Task to carry out:
Every single entry should be printed exactly.

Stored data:

H and Cs on each other's sites in Cs3NaP4H8O16 in P-1 (charge: 0) was studied in ML-r2SCAN, where its E_f (close antisite pair) equals 2.11 eV.

A substitutional molybdenum impurity at the vanadium site (Mo_V) in orthorhombic VMg2N3 in Cmc21, #36 (in the growth that favours it most) was studied in ML-r2SCAN with HSE06 band edges (remark: further charges may be stable), where its energy of defect formation with the Fermi level at the gap centre equals -0.02 eV.

the K0.5Ag0.5TaO3/LaAl0.75Y0.25O3 heterojunction, coherently strained to (001)-oriented AgNbO3 was studied in an ML model of a dielectric-dependent hybrid + SOC (remark: this method failed a lab check), where its ΔE_v (first layer relative to the second layer) equals 0.24 eV.

R-3m PdCoO2(01-12) on Fm-3m PbSe(100) was studied in ML-r2SCAN+rVV10 (remark: this method failed a lab check), where its ideal work of separation equals 0.92 J/m2.

Within ML-r2SCAN with HSE06's shift, amorphous Al79B21 oxide (remark: a learned potential made the glass; this method failed a lab check) is found to have a predicted band gap energy by the Tauc method of 5.97 eV.

rhombohedral SiMnC2O6 in R-3, #148 was studied in ML-r2SCAN+U, with HSE06's ε∞, where its static dielectric constant ε_0 equals 8.0.

SrCaAl2Si2N6 in P1 was studied in ML-r2SCAN, where its static dielectric constant ε_0 equals 12.4.

monoclinic CuSbF5 in C2/c, #15 was studied in ML-HSE06, where its predicted energy gap equals 4.27 eV.

the sodium tantalate/Sr0.5Ca0.5Sn0.75Ge0.25O3 heterojunction, coherently strained to (001)-oriented PrScO3 was studied in an ML model of a dielectric-dependent hybrid + SOC (remark: this method failed a lab check), where its ΔE_v (first layer relative to the second layer) equals 0.39 eV.

SrSiF in R-3m (at 300 K) was studied in ML-r2SCAN, where its isotopically pure κ_ph equals 8.3 W/mK.

Hf18Zr2Ti3Nb in C2221 was studied in ML-r2SCAN, quasi-harmonic to first order, where its r²SCAN orientation-averaged coefficient of linear thermal expansion at 300 K equals 6.9 10⁻⁶/K.

Within ML-r2SCAN, ScZrSiN in P4/mmm is found to have a formation energy of -1.31 eV per atom.

Within ML-r2SCAN+rVV10, monolayer GeSe on Td-MoTe2 is found to have a work of adhesion W_adh for rigid separation of 0.34 J/m2.

indium phosphide (100) contacted by Nb3Pt was studied in ML-r2SCAN, where its interfacial energy σ equals 0.17 J/m2.

Within ML-r2SCAN+U, monoclinic PdCu2F8 in C2/m, #12 is found to have an effective mass of holes of 6.4 mₑ.

Within ML-HSE06 + SOC, Al0.75Ga0.25As0.5P0.5/InP on In0.5Al0.5As(001) (remark: this method failed a lab check) is found to have a ΔE_v (first layer relative to the second layer) of 0.10 eV.

Within ML-r2SCAN with HSE06 band edges, germanium(110) contacted by ErAu2 (remark: this method failed a lab check; 4f levels left out) is found to have an electron barrier height of 0.50 eV.

Within ML-r2SCAN, the orthorhombic Nb2Si(012) surface in Fddd, #70 is found to have a work function φ of 4.07 eV.

Within ML-HSE06, orthorhombic LiLaBaS3 in Cmcm, #63 is found to have a predicted energy gap of 2.93 eV.

Li dissolved in Co at 600 K was studied in ML-r2SCAN, where its free energy of grain boundary segregation equals -0.24 eV.

Interstitial lead diffusion in monoclinic PbSe2O5 (lead diselenite) in P21/c, #14 (ion charge: 1, path: the easiest) was studied in ML-r2SCAN on a learned potential's paths, where its migration barrier equals 0.48 eV.

triclinic NiFe2Mn3P6O24 in P1, #1 was studied in ML-r2SCAN+U, where its incompressibility equals 145 GPa.

c-BN(110) contacted by TaSn2 was studied in ML-r2SCAN with HSE06 band edges (remark: this method failed a lab check), where its electron barrier height equals 2.67 eV.

The oxygen self-interstitial (O_i) in triclinic TaGe2SbW2O15 in P-1, #2 was studied in an ML model of the study of a defect (r2SCAN, against HSE06's band edges) (remark: further charges may be stable), where its E_form (mid-gap Fermi level, growth conditions favoring the defect) equals 3.08 eV.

Final answer:
H and Cs on each other's sites in Cs3NaP4H8O16 in P-1 (charge: 0) was studied in ML-r2SCAN, where its E_f (close antisite pair) equals 2.11 eV.

A substitutional molybdenum impurity at the vanadium site (Mo_V) in orthorhombic VMg2N3 in Cmc21, #36 (in the growth that favours it most) was studied in ML-r2SCAN with HSE06 band edges (remark: further charges may be stable), where its energy of defect formation with the Fermi level at the gap centre equals -0.02 eV.

the K0.5Ag0.5TaO3/LaAl0.75Y0.25O3 heterojunction, coherently strained to (001)-oriented AgNbO3 was studied in an ML model of a dielectric-dependent hybrid + SOC (remark: this method failed a lab check), where its ΔE_v (first layer relative to the second layer) equals 0.24 eV.

R-3m PdCoO2(01-12) on Fm-3m PbSe(100) was studied in ML-r2SCAN+rVV10 (remark: this method failed a lab check), where its ideal work of separation equals 0.92 J/m2.

Within ML-r2SCAN with HSE06's shift, amorphous Al79B21 oxide (remark: a learned potential made the glass; this method failed a lab check) is found to have a predicted band gap energy by the Tauc method of 5.97 eV.

rhombohedral SiMnC2O6 in R-3, #148 was studied in ML-r2SCAN+U, with HSE06's ε∞, where its static dielectric constant ε_0 equals 8.0.

SrCaAl2Si2N6 in P1 was studied in ML-r2SCAN, where its static dielectric constant ε_0 equals 12.4.

monoclinic CuSbF5 in C2/c, #15 was studied in ML-HSE06, where its predicted energy gap equals 4.27 eV.

the sodium tantalate/Sr0.5Ca0.5Sn0.75Ge0.25O3 heterojunction, coherently strained to (001)-oriented PrScO3 was studied in an ML model of a dielectric-dependent hybrid + SOC (remark: this method failed a lab check), where its ΔE_v (first layer relative to the second layer) equals 0.39 eV.

SrSiF in R-3m (at 300 K) was studied in ML-r2SCAN, where its isotopically pure κ_ph equals 8.3 W/mK.

Hf18Zr2Ti3Nb in C2221 was studied in ML-r2SCAN, quasi-harmonic to first order, where its r²SCAN orientation-averaged coefficient of linear thermal expansion at 300 K equals 6.9 10⁻⁶/K.

Within ML-r2SCAN, ScZrSiN in P4/mmm is found to have a formation energy of -1.31 eV per atom.

Within ML-r2SCAN+rVV10, monolayer GeSe on Td-MoTe2 is found to have a work of adhesion W_adh for rigid separation of 0.34 J/m2.

indium phosphide (100) contacted by Nb3Pt was studied in ML-r2SCAN, where its interfacial energy σ equals 0.17 J/m2.

Within ML-r2SCAN+U, monoclinic PdCu2F8 in C2/m, #12 is found to have an effective mass of holes of 6.4 mₑ.

Within ML-HSE06 + SOC, Al0.75Ga0.25As0.5P0.5/InP on In0.5Al0.5As(001) (remark: this method failed a lab check) is found to have a ΔE_v (first layer relative to the second layer) of 0.10 eV.

Within ML-r2SCAN with HSE06 band edges, germanium(110) contacted by ErAu2 (remark: this method failed a lab check; 4f levels left out) is found to have an electron barrier height of 0.50 eV.

Within ML-r2SCAN, the orthorhombic Nb2Si(012) surface in Fddd, #70 is found to have a work function φ of 4.07 eV.

Within ML-HSE06, orthorhombic LiLaBaS3 in Cmcm, #63 is found to have a predicted energy gap of 2.93 eV.

Li dissolved in Co at 600 K was studied in ML-r2SCAN, where its free energy of grain boundary segregation equals -0.24 eV.

Interstitial lead diffusion in monoclinic PbSe2O5 (lead diselenite) in P21/c, #14 (ion charge: 1, path: the easiest) was studied in ML-r2SCAN on a learned potential's paths, where its migration barrier equals 0.48 eV.

triclinic NiFe2Mn3P6O24 in P1, #1 was studied in ML-r2SCAN+U, where its incompressibility equals 145 GPa.

c-BN(110) contacted by TaSn2 was studied in ML-r2SCAN with HSE06 band edges (remark: this method failed a lab check), where its electron barrier height equals 2.67 eV.

The oxygen self-interstitial (O_i) in triclinic TaGe2SbW2O15 in P-1, #2 was studied in an ML model of the study of a defect (r2SCAN, against HSE06's band edges) (remark: further charges may be stable), where its E_form (mid-gap Fermi level, growth conditions favoring the defect) equals 3.08 eV.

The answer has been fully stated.